PROBLEM TO WORK ON: Below are some records. Print exactly the lines between the one holding "Au(111) on MgWO4(010)" and the one holding "- (10-1)-oriented ThCs2S3", inclusive, and nothing else.

(Stored data entries)
BEGIN
Compound & Symmetry & Case & Functional & Result \\
\hline
AlB$_{2}$GaO$_{6}$ & C2/c & (22$\bar{1}$) face & ML-RPBE & adsorption energy of CO by RPBE -0.48 eV \\
CuTiTaO5 & Pnma & - & ML-DD-r2SCANH with spin-orbit coupling & estimated band gap 2.97 eV \\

# Estimates from a network trained on simulations for possibly hypothetical materials (not calculations)

[ML-GGA-PBEsol] Ce2SnSb in Cmcm, (101) surface: surface formation energy = 0.77 J/m²
[ML-r2SCAN meta-GGA] Cu2Pt5Y3 in P4/mbm, (211) face: surface formation energy = 1.49 J/m²
[ML-r2SCAN meta-GGA] Ru2As in Pnma, (010) face: surface formation energy = 1.63 J/m²
[ML-r²SCAN+rVV10] Sn5TeS4 in Cmc2_1, (010) face: surface formation energy = 0.26 J/m²
[ML-r²SCAN+rVV10] PtRh2Mo in Ama2, (211) face: surface formation energy = 2.89 J/m²
[ML-r²SCAN+rVV10] PdNa2Te2 in Cmc2_1, (100) face: surface formation energy = 0.49 J/m²
[ML-r²SCAN+rVV10] In4SnTe4 in I-4, (130) surface: surface formation energy = 0.45 J/m²
[ML-r2SCAN meta-GGA] Ca2Cu2Si in P4/mbm, (201) surface: surface formation energy = 0.80 J/m²
[ML-r2SCAN meta-GGA] AsP in P6_3mc, (10-11) face: surface formation energy = 0.30 J/m²
[ML-r2SCAN meta-GGA] Nb3TiAcSr3O12 in R-3m, (32-51) face: surface formation energy = 1.36 J/m²
[ML-r2SCAN meta-GGA] SiGe4 in P6/mmm, (0001) face: surface formation energy = 0.95 J/m²
[ML-r²SCAN+rVV10] NaAsTe in R-3, (10-11) face: surface formation energy = 0.28 J/m²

A fitted model's guesses (not first-principles results):

Formula; Space group; Method; Remark; Result
Sr5P3O12F(0001) [P63/m] with a GaAs(110) [F-43m] overlayer; -; ML-r2SCAN+rVV10 with HSE06 band edges; -; valence offset (film less substrate) 3.25 eV
Lu2Mn4V3O15; Pnma; ML-PBEsol+U; -; electronic permittivity 5.65
melt-quenched amorphous Hf0.73Ta0.27O2.135; -; ML-r2SCAN with HSE06's shift; "a learned potential made the glass; this method failed a lab check"; predicted Tauc gap 4.95 eV
amorphous Bi23As11Si12Se54; -; ML-r2SCAN+rVV10; a learned potential made the glass; Young's modulus 18.1 GPa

# Estimates from a network trained on simulations for real and hypothetical materials (not simulated directly)

## ScGeBO5 (C2/c), O vacancy
ML-DD-RSH-CAM results
remark: further charges may be stable
transition level above valence band (+1/0): 4.8 eV

## AlV3O9 (C2/c), substitutional silicon on the aluminum site (Si_Al)
ML-DD-RSH-CAM results
remark: further charges may be stable
transition level above valence band (+1/0): 3.7 eV

## La2Si2O7 (P2_1/c), substitutional yttrium on the lanthanum site (Y_La)
ML-HSE06 results
remark: further charges may be stable
transition level above valence band (+1/0): 0.7 eV

## BaAc2O4 (R-3m), O vacancy
ML-HSE06 results
remark: further charges may be stable
transition level above valence band (+1/0): 4.0 eV

## Sr2MgWO6 (I4/m), Cl on O's site
ML-r2SCAN with HSE06 band edges results
remark: further charges may be stable
transition level above valence band (+1/0): 3.7 eV

## LaScO3 (Pnma), Zr on Sc's site
ML-r2SCAN with HSE06 band edges results
remark: further charges may be stable
transition level above valence band (+1/0): 5.3 eV

## Cu2ZnSnSeS3 (P1), substitutional aluminum on the zinc site (Al_Zn)
ML-DD-RSH-CAM results
remark: further charges may be stable
transition level above valence band (+1/0): 1.5 eV

## Li2CN2 (I4/mmm), substitutional samarium on the lithium site (Sm_Li)
ML-DD-RSH-CAM results
remark: further charges may be stable; 4f levels left out
transition level above valence band (+1/0): 4.6 eV

## BaSrVS4 (P21/m), Cl on S's site
ML-HSE06 results
remark: further charges may be stable
transition level above valence band (+1/0): 0.7 eV

## MgTe (F-43m), Li on Mg's site
ML-DD-RSH-CAM results
remark: further charges may be stable
transition level above valence band (+1/0): 0.5 eV

## NaErS2 (R-3m), substitutional zirconium on the erbium site (Zr_Er)
ML-DD-RSH-CAM results
remark: further charges may be stable; 4f levels left out
transition level above valence band (+1/0): 3.0 eV

## ZnTa2N4 (P2_12_12_1), substitutional carbon on the nitrogen site (C_N)
ML-r2SCAN with HSE06 band edges results
remark: further charges may be stable
transition level above valence band (+1/0): 0.5 eV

# Neural-network predictions for real and hypothetical materials

ML-r2SCAN+rVV10 gives tetragonal Au2BaTe2 (I41/amd, No. 141) a cohesion energy of 3.77 eV atom⁻¹.
ML-r2SCAN+rVV10 predicts that K2Tl2PbI6 (C2/m) has a cohesion energy of 2.69 eV atom⁻¹.
ML-r²SCAN gives tetragonal RhRu4Ta5 (P4/mmm, No. 123) a cohesion energy of 7.44 eV atom⁻¹.
ML-r²SCAN predicts that monoclinic IrAg2Ba3 (Cm, No. 8) has a cohesion energy of 3.35 eV atom⁻¹.
ML-r2SCAN+rVV10 predicts that triclinic Sb3AsS10 (P-1, No. 2) has a cohesion energy of 3.18 eV atom⁻¹.
ML-r²SCAN gives orthorhombic IrCoO4 (Pbcm, No. 57) a cohesion energy of 4.82 eV atom⁻¹.
ML-r²SCAN gives rhombohedral Au3Rh7Ru5InCd2 (R3m, No. 160) a cohesion energy of 4.72 eV atom⁻¹.
ML-r2SCAN+rVV10 predicts that triclinic BiNa2AsS4 (P1, No. 1) has a cohesion energy of 3.25 eV atom⁻¹.
ML-r²SCAN predicts that orthorhombic LaSrSbO5 (Pnma, No. 62) has a cohesion energy of 5.56 eV atom⁻¹.
ML-r²SCAN gives monoclinic GaLaCa3Sb4 (Cc, No. 9) a cohesion energy of 3.65 eV atom⁻¹.
ML-r²SCAN gives cubic Mo2VNb (F-43m, No. 216) a cohesion energy of 5.65 eV atom⁻¹.
ML-r²SCAN predicts that trigonal AgNi2Al5Sc2 (P3m1, No. 156) has a cohesion energy of 4.32 eV atom⁻¹.
ML-r²SCAN gives tetragonal Cu2CaAs2 (I4/mmm, No. 139) a cohesion energy of 3.67 eV atom⁻¹.
ML-r²SCAN predicts that Ba2MgAg6Ge (C2/m) has a cohesion energy of 2.88 eV atom⁻¹.
ML-r²SCAN gives PbBeTeO6 (P-31c) a cohesion energy of 4.29 eV atom⁻¹.
ML-r²SCAN gives Si3Bi3PSe6S6 (P4/m) a cohesion energy of 3.54 eV atom⁻¹.
ML-r²SCAN gives tetragonal Cu12VGe3 (P4/mmm, No. 123) a cohesion energy of 3.94 eV atom⁻¹.
ML-r²SCAN predicts that tetragonal Cu3InZnMg2Sr8 (P4/nbm, No. 125) has a cohesion energy of 2.31 eV atom⁻¹.
ML-r²SCAN predicts that rhombohedral CdBaTl4O8 (R3m, No. 160) has a cohesion energy of 3.58 eV atom⁻¹.
ML-r²SCAN gives orthorhombic Ga5PtSc2 (Cmcm, No. 63) a cohesion energy of 4.15 eV atom⁻¹.
ML-r²SCAN gives hexagonal Fe5Ca (P6/mmm, No. 191) a cohesion energy of 4.02 eV atom⁻¹.
ML-r²SCAN gives tetragonal CoFeHfIn (P4mm, No. 99) a cohesion energy of 4.67 eV atom⁻¹.
ML-r2SCAN+rVV10 predicts that monoclinic ZnCuBTe3 (Cm, No. 8) has a cohesion energy of 3.34 eV atom⁻¹.
ML-r2SCAN+rVV10 predicts that orthorhombic CuY2CsTeSe3 (Cmcm, No. 63) has a cohesion energy of 4.73 eV atom⁻¹.
ML-r2SCAN+rVV10 gives tetragonal Ga3ZnBa2Si3Sb9 (I41/amd, No. 141) a cohesion energy of 3.34 eV atom⁻¹.
ML-r²SCAN predicts that rhombohedral Ga2Pd2Mg2Ba (R-3m, No. 166) has a cohesion energy of 3.35 eV atom⁻¹.
ML-r²SCAN predicts that monoclinic Na6Ge2O7 (P21/c, No. 14) has a cohesion energy of 4.16 eV atom⁻¹.
ML-r2SCAN+rVV10 predicts that tetragonal C8H5CrNbO3 (I-42m, No. 121) has a cohesion energy of 5.53 eV atom⁻¹.
ML-r2SCAN+rVV10 gives orthorhombic Zn7AgSr2 (Amm2, No. 38) a cohesion energy of 2.02 eV atom⁻¹.
ML-r²SCAN predicts that orthorhombic MnTi8La2LiN12 (Cmcm, No. 63) has a cohesion energy of 6.15 eV atom⁻¹.
ML-r²SCAN gives monoclinic Pd3Ag6Ga2Zn (C2/m, No. 12) a cohesion energy of 3.22 eV atom⁻¹.
ML-r2SCAN+rVV10 gives Li5Si2 (R-3m) a cohesion energy of 2.82 eV atom⁻¹.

## Mn₂O₈TaTi (Cmmm, No. 65)
ML-r²SCAN+U results
Pugh's ratio B/G: 2.02

## CaLa2HoGe6 (P4/mmm)
ML-DFT-r2SCAN results
Pugh's ratio B/G: 1.89

## CeFO₃Si (P6̄2c, No. 190)
ML-r²SCAN+U results
Pugh's ratio B/G: 2.33

## Gd5Ge3O (P-1)
ML-DFT-r2SCAN results
Pugh's ratio B/G: 1.60

## Ag₃Au₄Mg (I4/mmm, No. 139)
ML-DFT-r2SCAN results
Pugh's ratio B/G: 4.14

## Y6P3TeS2 (C2/m)
ML-DFT-r2SCAN results
Pugh's ratio B/G: 1.50

## Rh₂SnTi (I4/mmm, No. 139)
ML-DFT-r2SCAN results
Pugh's ratio B/G: 2.56

## In₄Nb₂₁O₄Ta₃ (Pm3̄, No. 200)
ML-DFT-r2SCAN results
Pugh's ratio B/G: 2.48

## WNb8 (I4/mmm)
ML-DFT-r2SCAN results
Pugh's ratio B/G: 6.59

## lithium hexafluorostannate (Li₂SnF₆) (P4₂/mnm, No. 136)
ML-DFT-r2SCAN results
Pugh's ratio B/G: 1.76

## C₂Ge₄Mo₆Sb₃Ti₃ (P6₃/mmc, No. 194)
ML-DFT-r2SCAN results
Pugh's ratio B/G: 2.00

## BiMgMnO₆ (Pc, No. 7)
ML-r²SCAN+U results
Pugh's ratio B/G: 2.07

## Mg₂PtRh₃Sr₂ (P2₁/m, No. 11)
ML-DFT-r2SCAN results
Pugh's ratio B/G: 2.44

## CCo₂PdRh (P4/mmm, No. 123)
ML-DFT-r2SCAN results
Pugh's ratio B/G: 2.46

## Ni₂PdRh (P4/mmm, No. 123)
ML-DFT-r2SCAN results
Pugh's ratio B/G: 2.27

## Ca11Ga7 (Fm-3m)
ML-DFT-r2SCAN results
Pugh's ratio B/G: 1.44

## As₂O₂Sr₅ (Fmmm, No. 69)
ML-r²SCAN+rVV10 results
Pugh's ratio B/G: 2.01

## Cu₅Li₂O₁₄Ti₄ (P1̄, No. 2)
ML-DFT-r2SCAN results
Pugh's ratio B/G: 1.95

## K2S (P31m)
ML-r²SCAN+rVV10 results
Pugh's ratio B/G: 2.16

## Yb6Mg3Ag5Au2 (Cmmm)
ML-DFT-r2SCAN results
Pugh's ratio B/G: 2.49

## CrMg₂O₆Sb (R3, No. 146)
ML-DFT-r2SCAN results
Pugh's ratio B/G: 1.73

## TeS2 (P21/c)
ML-DFT-r2SCAN results
Pugh's ratio B/G: 1.62

## Ga₃SrZn₄ (P4/mmm, No. 123)
ML-DFT-r2SCAN results
Pugh's ratio B/G: 1.92

## La2GaSi3 (Fmmm)
ML-DFT-r2SCAN results
Pugh's ratio B/G: 1.87

## Ag2ZnGeSeS3 (Cm)
ML-DFT-r2SCAN results
Pugh's ratio B/G: 3.26

## Y2NiCrO6 (R3)
ML-r²SCAN+U results
Pugh's ratio B/G: 2.50

## O₁₁SrTi₅ (P2₁/c, No. 14)
ML-DFT-r2SCAN results
Pugh's ratio B/G: 2.14

## Ag₄Cu (Immm, No. 71)
ML-DFT-r2SCAN results
Pugh's ratio B/G: 3.70

## CoFGaO₂ (P4mm, No. 99)
ML-DFT-r2SCAN results
Pugh's ratio B/G: 2.43

## Ti2ZnSnPd (P4mm)
ML-DFT-r2SCAN results
Pugh's ratio B/G: 2.67

## Ag₃Au₅Mg₇Zn₄ (P4/mmm, No. 123)
ML-DFT-r2SCAN results
Pugh's ratio B/G: 3.14

## NiPt₂Zn (Cmcm, No. 63)
ML-DFT-r2SCAN results
Pugh's ratio B/G: 2.76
Formula & Functional & Barrier height Φ_Bn [eV] \\
\hline
Ag(001) on rock salt-type NaF(001) & ML-r2SCAN+rVV10 with HSE06 band edges & 3.99 \\
Ni(001) on zircon-type ScPO4(100) & ML-r2SCAN+rVV10 with HSE06 band edges & 2.20 \\
Pt(001) on fluorite-type CeO2(110) & ML-r2SCAN+rVV10 with HSE06 band edges & 1.08 \\
Pt(111) on SiO2(101) (α-cristobalite type) & ML-r2SCAN+rVV10 with HSE06 band edges & 4.67 \\
Zn(0001) on Pb-terminated tetragonal perovskite-type PbTiO3(100) & ML-r2SCAN+rVV10 with HSE06 band edges & 1.26 \\
Pd(001) on orthorhombic perovskite-type LaInO3(100) & ML-r2SCAN+rVV10 with HSE06 band edges & 2.00 \\
V(110) on rock salt-type KBr(110) & ML-r2SCAN+rVV10 with HSE06 band edges & 1.06 \\
RuAl(110) on fluorite-type ThO2(110) & ML-r2SCAN+rVV10 with HSE06 band edges & 2.94 \\
Ni(001) on Mg-terminated cubic perovskite-type KMgF3(001) & ML-r2SCAN+rVV10 with HSE06 band edges & 4.47 \\
Ga(010) on HfO2(100) (polar orthorhombic hafnia type) & ML-r2SCAN+rVV10 with HSE06 band edges & 1.76 \\
W(110) on ilmenite-type ZnTiO3(10−14) & ML-r2SCAN+rVV10 with HSE06 band edges & 1.16 \\
Mg(0001) on thortveitite-type Sc2Si2O7(110) & ML-r2SCAN+rVV10 with HSE06 band edges & 1.16 \\
Pb(001) on andalusite-type Al2SiO5(101) & ML-r2SCAN+rVV10 with HSE06 band edges & 2.52 \\
Al(001) on lithium niobate-type LiTaO3(11−20) & ML-r2SCAN+rVV10 with HSE06 band edges & 0.74 \\
Tl(0001) on rock salt-type LiF(110) & ML-r2SCAN+rVV10 with HSE06 band edges & 5.68 \\
Tl(0001) on WO3(001) (monoclinic tungsten trioxide structure) & ML-r2SCAN+rVV10 with HSE06 band edges & 0.28 \\
CuZn(110) on YPO4(100) (zircon structure) & ML-r2SCAN+rVV10 with HSE06 band edges & 3.56 \\
Sn(100) on lithiophosphate-type Li3PO4(010) & ML-r2SCAN+rVV10 with HSE06 band edges & 4.56 \\
Ir(001) on thortveitite-type Y2Si2O7(111) & ML-r2SCAN+rVV10 with HSE06 band edges & 2.97 \\
NiAl(110) on wolframite-type InTaO4(010) & ML-r2SCAN+rVV10 with HSE06 band edges & 1.46 \\
Au(001) on orthorhombic perovskite-type CaSnO3(001) & ML-r2SCAN+rVV10 with HSE06 band edges & 1.30 \\
Au(111) on MgWO4(010) (wolframite structure) & ML-r2SCAN+rVV10 with HSE06 band edges & 1.75 \\
TiN(001) on bismite-type Bi2O3(010) & ML-r2SCAN+rVV10 with HSE06 band edges & 0.55 \\
Ba(110) on BaO-terminated cubic perovskite-type BaSnO3(001) & ML-r2SCAN+rVV10 with HSE06 band edges & -0.74 \\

# Estimates from a network trained on simulations for known or invented materials

non-crystalline (HfO<sub>2</sub>)<sub>0.589</sub>(ZrO<sub>2</sub>)<sub>0.223</sub>(TiO<sub>2</sub>)<sub>0.173</sub>(Ta<sub>2</sub>O<sub>5</sub>)<sub>0.015</sub>; ML-r²SCAN (remark: a learned potential made the glass); ε(0): 21.6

- (10-1)-oriented ThCs2S3 surface (space group No. 12): ML-DFT-r2SCAN surface formation energy 0.3 J m-2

Learned estimates of DFT results for materials that may not exist (not simulated directly)

* amorphous SiO$_2$/HfO$_2$ stack with an oxide layer whose cations are 75% lithium and 25% titanium: ML-r²SCAN (remark: a learned potential made the glass; this method failed a lab check; the HfO2 is largely crystalline) V$_{th}$ shift -0.78 V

Estimates from a network trained on simulations (not first-principles results)

Crystal	Symmetry	System	Theory	Remark	Result
Hg1 Ir2 O6	C2/m, monoclinic	-	ML-r²SCAN	-	predicted energy gap 0.00 eV
InSiS3	C2/m	interstitial Zn, in the growth that favours it most	ML-r2SCAN+rVV10 with HSE06 band edges	further charges may be stable	defect formation enthalpy with the Fermi energy at midgap 1.39 eV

# Machine-learning estimates for materials that may not exist

| Formula | Theory | Remark | Hole barrier from the first layer into the second [eV] |
|---|---|---|---|
| Al₀.₆₈₇₅Ga₀.₃₁₂₅As/Si interface on a (110) GaSb substrate | ML-HSE06 + SOC | this method failed a lab check | -0.3 |
| In₀.₃₇₅Ga₀.₆₂₅N/In₀.₁₂₅Ga₀.₈₇₅N interface on a (0001) Al₀.₃₁₂₅Ga₀.₆₈₇₅N substrate | ML-HSE06 + SOC | this method failed a lab check | 0.3 |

| Compound | Symmetry | Functional | Result |
|---|---|---|---|
| rhombohedral CoSi$_{64}$ | R-3m, No. 166 | ML-r²SCAN | stiffness matrix element C$_{13}$ 43 GPa |
| orthorhombic P$_{5}$H$_{4}$ClNO | Fdd2, No. 43 | ML-r2SCAN+rVV10 | VB1–VB2 splitting 0.00 eV |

Ti2IrPdGa2 (P-6m2) by ML-DFT (r2SCAN) => mass density 9.9 g/cm3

# Neural-network predictions

## non-crystalline Zr-P-Mg-O (cation ratio Zr:P:Mg = 51:32:17)
ML-r2SCAN+rVV10 results
remark: a learned potential made the glass
energy of formation from the elements: -3.20 eV/atom

## Lu2Si2O7 [Cmcm]
ML-r2SCAN meta-GGA results
static dielectric constant: 9.1

## C15H8F3NO2 [Cc]
ML-HSE06 hybrid DFT results
predicted band gap: 3.48 eV

## Al2BiSe [Pnnm]
ML-HSE06 hybrid DFT results
predicted band gap: 0.17 eV

## Na2TiF6 [R3]
ML-r2SCAN meta-GGA results
ε∞ (r2SCAN): 2.05

## interface of Al0.875Ga0.125P0.6875Sb0.3125 with AlAs1−xPx (x = 0.9375), pseudomorphic on GaP(110)
ML-HSE06 + SOC results
remark: this method failed a lab check
electron barrier from the first layer into the second layer: 0.23 eV

## ZrRh4Zn2Si [P4/mmm]
ML-r2SCAN meta-GGA results
E_form: -0.79 eV/atom

## SmHo2Co3Ge9 [P-62c]
ML-HSE06 hybrid DFT results
remark: 4f levels left out
predicted band gap: 0.00 eV

## NiGe(BO3)2 [R-3]
ML-HSE06 hybrid DFT results
high-frequency relative permittivity: 3.44

## PdIn/AlGaSb2 (110) stack
ML-r2SCAN meta-GGA results
specific interface energy γi: 0.48 J m-2

## interface of KSbO3 with LaScxLu1−xO3 (x = 0.25), pseudomorphic on NdGaO3(001)
an ML model of a dielectric-dependent hybrid + SOC results
remark: this method failed a lab check
electron barrier from the first layer into the second layer: 3.95 eV

## Zn [P63/mmc], dilute Sb solute
ML-r2SCAN meta-GGA results
solution enthalpy referenced to the pure solute element: 0.98 eV

## Mg3V2O8 [C2]
ML-r2SCAN meta-GGA results
G-modulus: 54 GPa

## Hf2Ca4Bi2MgSiO6 [Cmcm]
ML-r2SCAN meta-GGA results
predicted band gap: 0.30 eV

## GaAlO3 [Pna21], F atom occupying an O lattice site
ML-HSE06 hybrid DFT results
remark: further charges may be stable
transition level ε(0/+) measured from the VBM: 5.29 eV

## glassy SiTiOx (Si:Ti = 63:37)
ML-r2SCAN meta-GGA results
remark: a learned potential made the glass
predicted bandgap with tail states: 3.38 eV

## Ba6RhAs2S3 [C2/m]
ML-r2SCAN+rVV10 results
hole mass: 4.3 m₀

## PdCrSe3 [P21/c], (10-2) facet
ML-r2SCAN+rVV10 results
WF: 5.43 eV

## TiSe/c-BN (001) stack
ML-r2SCAN with HSE06 band edges results
remark: this method failed a lab check
n-type Schottky barrier height: 3.25 eV

## MnPt15Sb8P8 [C2]
ML-r2SCAN+rVV10 results
E_form: -0.51 eV/atom

## 1L GaS contacted by ZrSiS
ML-r2SCAN+rVV10 with HSE06 band edges results
remark: this method failed a lab check
n-type Schottky barrier height: 1.28 eV

## Sc2Nb3V4 [Pnma], (010) facet
ML-r2SCAN meta-GGA results
specific surface energy: 1.83 J m-2

## Ca2V3S8 [C2/m], neutral vanadium vacancy, V-rich
ML-r2SCAN+U results
defect formation energy: 3.99 eV

## NaTa0.5Sb0.5O3/NaSbO3 on Ca0.5Pb0.5Zr0.5Ge0.5O3(001)
an ML model of a dielectric-dependent hybrid + SOC results
remark: this method failed a lab check
electron barrier from the first layer into the second layer: -2.16 eV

an ML model of the study of adsorption in HSE06 (starting from r2SCAN's structures) gives the (110) surface of Ga7AlSb8 in F-43m an adsorption energy E_ads of O at the HSE06 level of 0.17 eV. ML-r2SCAN+rVV10 predicts that a dilute Te solute on C's site in C in P63/mmc has a solution energy E_sol (elemental solute reference) of 5.02 eV. ML-r2SCAN predicts that NiSb2 on AlGaSb2(110) has an interfacial energy per unit area (γ_int) of 0.72 J/m^2. ML-HSE06 gives orthorhombic AgBa₃Ga₃Si₆O₂₀ in Ama2 an estimated band gap of 4.81 eV. ML-r2SCAN+rVV10 gives Ca2FeNiZn2 in P-4m2 a plasma energy of 3.07 eV. ML-r2SCAN+rVV10 gives amorphous 31.6Al₂O₃-34.2PbO-30.3HfO₂-3.9SiO₂ (mol%) (remark: a learned potential made the glass) a volumetric mass density of 6.42 g cm⁻³. ML-r2SCAN+rVV10 predicts that amorphous 31.6Al₂O₃-57.9HfO₂-10.5TiO₂ (mol%) (remark: a learned potential made the glass) has a formation energy per atom (E_form) of -3.46 eV/atom. ML-r2SCAN gives LiBSe2O8 in P-4 a shear modulus of elasticity of 19.2 GPa. ML-r2SCAN predicts that amorphous 75.5MgO-17.3SiO₂-5.1TiO₂-2Al₂O₃ (mol%) (remark: a learned potential made the glass) has a formation energy per atom (ΔE_f) of -2.91 eV/atom. ML-r2SCAN gives SrAu2Ge in Cmcm an incompressibility of 66 GPa. ML-r2SCAN+rVV10 predicts that triclinic Cs₃Ga₂BTe₂S₄ in P1̄ has an incompressibility of 14.3 GPa. an ML model of a dielectric-dependent hybrid + spin-orbit coupling predicts that the β-In₀.₅Al₀.₅GaO₃/β-Ga₁.₂₅Al₀.₇₅O₃ heterojunction, (010) orientation, at the in-plane lattice constant of β-Al₀.₂₅Ga₁.₇₅O₃ (remark: this method failed a lab check) has a CBO (second layer relative to the first layer) of 0.94 eV.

Compound, Symmetry, Case, Functional, Result
(110)-oriented zirconium tungstate surface, Pmn21, from the bulk band edges, ML-HSE06, ionization potential 10.26 eV
CaNiGe3, Cmmm, -, ML-r2SCAN, plasma energy in r2SCAN 4.32 eV
La3Ga5NbO14, C2, -, an ML model of an optimally tuned hybrid with spin-orbit coupling, estimated band gap 2.63 eV
Na2Sn(PO4)2, P-3, -, ML-HSE06, electronic permittivity 2.47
END
TASK OUTPUT:
Au(111) on MgWO4(010) (wolframite structure) & ML-r2SCAN+rVV10 with HSE06 band edges & 1.75 \\
TiN(001) on bismite-type Bi2O3(010) & ML-r2SCAN+rVV10 with HSE06 band edges & 0.55 \\
Ba(110) on BaO-terminated cubic perovskite-type BaSnO3(001) & ML-r2SCAN+rVV10 with HSE06 band edges & -0.74 \\

# Estimates from a network trained on simulations for known or invented materials

non-crystalline (HfO<sub>2</sub>)<sub>0.589</sub>(ZrO<sub>2</sub>)<sub>0.223</sub>(TiO<sub>2</sub>)<sub>0.173</sub>(Ta<sub>2</sub>O<sub>5</sub>)<sub>0.015</sub>; ML-r²SCAN (remark: a learned potential made the glass); ε(0): 21.6

- (10-1)-oriented ThCs2S3 surface (space group No. 12): ML-DFT-r2SCAN surface formation energy 0.3 J m-2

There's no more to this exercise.